**Try it:** If a line in the records below contains the word "Pmma", copy it.
** Opening Records to process block **
Simulation summary

crystal  space group  case  method  remark  result
Sn$_2$HfO$_6$  Pmma  -  DFT (r2SCAN)  -  volumetric mass density 7.71 g/cm³; decomposition energy ΔE$_d$ (compound minus competing phases) 16 meV/atom; cohesive energy per atom 5.82 eV atom⁻¹
La4Cu3Si3HI  P3m1  -  DFT (r2SCAN)  the magnetic order is undecided  magnetic moment 0.06 μB per atom
Ir$_4$TaSi  P2$_1$/m  -  DFT (r2SCAN)  -  K$_0$ 315 GPa
PtBa$_4$O$_6$  R$\bar{3}$c  -  DFT (r2SCAN)  -  magnetic moment 0.00 μB per atom
Ta$_2$Te$_2$O$_{11}$  Imm2  -  DFT (r2SCAN)  -  modulus of rigidity (G) 55 GPa; Young's modulus (Y) 141 GPa
(0 1 0)-oriented Al$_2$InAs$_3$ surface  Cc  -  HSE06, as a correction to r²SCAN+rVV10  -  HSE06 E$_{vac}$ − E$_{VBM}$ at the most stable surface 5.60 eV; HSE06 electron affinity 3.54 eV
Na$_2$SeO$_4$  Fddd  -  hybrid DFT (HSE06)  -  calculated smallest direct gap 5.69 eV
(0 0 1)-oriented Al$_4$CoSr surface  Pmma  without spin polarization  DFT (PBEsol)  -  workfunction 2.58 eV
TiW2Si3O14  C2  -  DFT (r2SCAN)  -  magnetic moment 0.00 μB per atom
BeHgF$_4$  Cmcm  -  DFT (r2SCAN)  -  magnetic moment 0.00 μB per atom
ordered AlAs$_{0.0625}$P$_{0.9375}$  P2/m  neutral aluminum vacancy defect, Al-rich regime  DFT (r2SCAN)  -  energy of formation 1.92 eV
La5NSe4  P-1  (110) surface  DFT (r2SCAN)  -  surface energy 0.54 J m⁻²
** Closing Records to process block **
**Exercise solution:**
Sn$_2$HfO$_6$  Pmma  -  DFT (r2SCAN)  -  volumetric mass density 7.71 g/cm³; decomposition energy ΔE$_d$ (compound minus competing phases) 16 meV/atom; cohesive energy per atom 5.82 eV atom⁻¹
(0 0 1)-oriented Al$_4$CoSr surface  Pmma  without spin polarization  DFT (PBEsol)  -  workfunction 2.58 eV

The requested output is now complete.